▶ **Exercise details**: Starting with the line containing "r2SCAN+U predicts that" and going on through the line containing "With HSE06, we", return the lines of the data below exactly, and only those.
.....
First-principles data

Crystal	Space group	Method	Result
CdMg<sub>2</sub>Se<sub>3</sub>	Cmc2<sub>1</sub>	HSEsol	E<sub>form</sub> -1.18 eV atom⁻¹
zinc-blende beryllium selenide	F-43m	DD-RSH-CAM with spin-orbit coupling	computed DD-RSH-CAM direct–fundamental gap difference E<sub>g</sub>,dir − E<sub>g</sub> 1.95 eV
Calculated properties

r2SCAN+rVV10 gives PbCd₂Cl₆ (No. 162) a mass density of 4.42 g/cm3, an energy relative to the most stable decomposition products of 25 meV atom⁻¹ and an atomisation energy per atom of 2.93 eV/atom.

DFT-r2SCAN predicts that Y₃ScO₆ (No. 206) has a mass density of 4.79 g/cm3, an energy relative to the most stable decomposition products of 29 meV atom⁻¹ and an atomisation energy per atom of 7.19 eV/atom.

DFT-r2SCAN gives ordered ZnSe₀.₂₅S₀.₇₅ (No. 160) a mass density of 4.46 g/cm3, an energy relative to the most stable decomposition products of 10 meV atom⁻¹ and an atomisation energy per atom of 3.10 eV/atom.

DFT-r2SCAN predicts that monoclinic FeAsO4 (P21/c) has a mass density of 4.30 g/cm3, an energy relative to the most stable decomposition products of -26 meV atom⁻¹ and an atomisation energy per atom of 4.61 eV/atom. Experiment gives it a density of 4.32 g/cm³ (monoclinic, single crystal, specific gravity).

DFT-r2SCAN gives Y₅Sb₄ (No. 87) a mass density of 5.39 g/cm3, an energy relative to the most stable decomposition products of 119 meV atom⁻¹, an atomisation energy per atom of 4.57 eV/atom and a N(E_F) of 0.32 per eV per atom.

DFT-r2SCAN gives ordered ZnSn₀.₅Si₀.₅As₂ (No. 82) a mass density of 5.14 g/cm3, an energy relative to the most stable decomposition products of 7 meV atom⁻¹ and an atomisation energy per atom of 3.06 eV/atom.

r2SCAN+rVV10 predicts that Ba4Bi2O (I4/mmm) has a mass density of 6.33 g/cm3, an energy relative to the most stable decomposition products of -56 meV atom⁻¹ and an atomisation energy per atom of 4.13 eV/atom.

DFT-r2SCAN gives BaCaSn (No. 62) a mass density of 4.30 g/cm3, an energy relative to the most stable decomposition products of -58 meV atom⁻¹ and an atomisation energy per atom of 3.29 eV/atom.

DFT-r2SCAN gives Ti₂Zn₂In (No. 139) a mass density of 6.82 g/cm3, an energy relative to the most stable decomposition products of 41 meV atom⁻¹, an atomisation energy per atom of 3.18 eV/atom and a N(E_F) of 0.24 per eV per atom.

r2SCAN+U predicts that LiNi3O4 (C2/m) has a mass density of 5.81 g/cm3 and an energy relative to the most stable decomposition products of 7 meV atom⁻¹.

r2SCAN+U gives Cu₃Co₃Te₂O₁₂ (No. 148) a mass density of 6.14 g/cm3 and an energy relative to the most stable decomposition products of -6 meV atom⁻¹.

DFT-r2SCAN gives BaAuO₂ (No. 12) a mass density of 8.42 g/cm3, an energy relative to the most stable decomposition products of 54 meV atom⁻¹ and an atomisation energy per atom of 4.42 eV/atom.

## InGa$_{2}$Si [Pmmm, no. 47]
r²SCAN results
formation energy from the elements: 0.24 eV/atom

## Cd$_{2}$Zn$_{3}$S$_{3}$Te$_{2}$ [Cm, no. 8]
PET-OMat-S (machine-learned potential) results
formation energy from the elements: -0.59 eV/atom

DFT results

Calculations on La₄IrO₇ [C2/m] with r2SCAN yield a D_calc of 7.66 g/cm3, an energy relative to competing phases of 60 meV per atom, an E_coh per atom of 6.71 eV/atom and a N(E_F) of 0.17 per eV per atom.

With r2SCAN, we obtain for MoNiSi [Pnma] a first-step mass gain due to S uptake of 26.3 %.

With r2SCAN, we obtain for LiBH₃ [C2/m] an incompressibility of 32 GPa.

With r2SCAN, we obtain for Li2SrCl4 [I-4] a heat of formation of -2.34 eV/atom.

With r2SCAN, we obtain for CuAl2-type Ta₂Ni a shear modulus of 98 GPa and a modulus of elasticity of 258 GPa.

With HSE06, we obtain for Na₄P₂S₆ [C2/m] a theoretical min. direct gap of 4.19 eV.

With DD-RSH-CAM with spin-orbit coupling, we obtain for Mg₂ZnAs₂ [P3m1] a theoretical band gap of 1.13 eV.

With r2SCAN, we obtain for a (122)-oriented surface of MnFeAl₁₂ [Amm2] a surface energy γ of 1.33 J m-2.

DFT results

At the r2SCAN meta-GGA level, NaLi₂SbBr₆ in R-3 (at the lattice parameters of NaLi₂AsBr₆) (remark: without LO-TO splitting) shows a top zone-centre optical mode of 283 cm-1.

According to DFT (PBEsol), BaZrIr in P4/nmm has a calculated band gap of 0.0 eV.

At the DFT (PBEsol) level, SbAsP6 in R3 (remark: doubtful) shows a static k value of 30.

At the SCAN level, Sr₃CaO₄ in Pm-3m (remark: doubtful: it includes the strain energy of another functional's geometry) shows a formation energy per atom of -3.1 eV per atom.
.....
▶ **Output of the exercise**:
r2SCAN+U predicts that LiNi3O4 (C2/m) has a mass density of 5.81 g/cm3 and an energy relative to the most stable decomposition products of 7 meV atom⁻¹.

r2SCAN+U gives Cu₃Co₃Te₂O₁₂ (No. 148) a mass density of 6.14 g/cm3 and an energy relative to the most stable decomposition products of -6 meV atom⁻¹.

DFT-r2SCAN gives BaAuO₂ (No. 12) a mass density of 8.42 g/cm3, an energy relative to the most stable decomposition products of 54 meV atom⁻¹ and an atomisation energy per atom of 4.42 eV/atom.

## InGa$_{2}$Si [Pmmm, no. 47]
r²SCAN results
formation energy from the elements: 0.24 eV/atom

## Cd$_{2}$Zn$_{3}$S$_{3}$Te$_{2}$ [Cm, no. 8]
PET-OMat-S (machine-learned potential) results
formation energy from the elements: -0.59 eV/atom

DFT results

Calculations on La₄IrO₇ [C2/m] with r2SCAN yield a D_calc of 7.66 g/cm3, an energy relative to competing phases of 60 meV per atom, an E_coh per atom of 6.71 eV/atom and a N(E_F) of 0.17 per eV per atom.

With r2SCAN, we obtain for MoNiSi [Pnma] a first-step mass gain due to S uptake of 26.3 %.

With r2SCAN, we obtain for LiBH₃ [C2/m] an incompressibility of 32 GPa.

With r2SCAN, we obtain for Li2SrCl4 [I-4] a heat of formation of -2.34 eV/atom.

With r2SCAN, we obtain for CuAl2-type Ta₂Ni a shear modulus of 98 GPa and a modulus of elasticity of 258 GPa.

With HSE06, we obtain for Na₄P₂S₆ [C2/m] a theoretical min. direct gap of 4.19 eV.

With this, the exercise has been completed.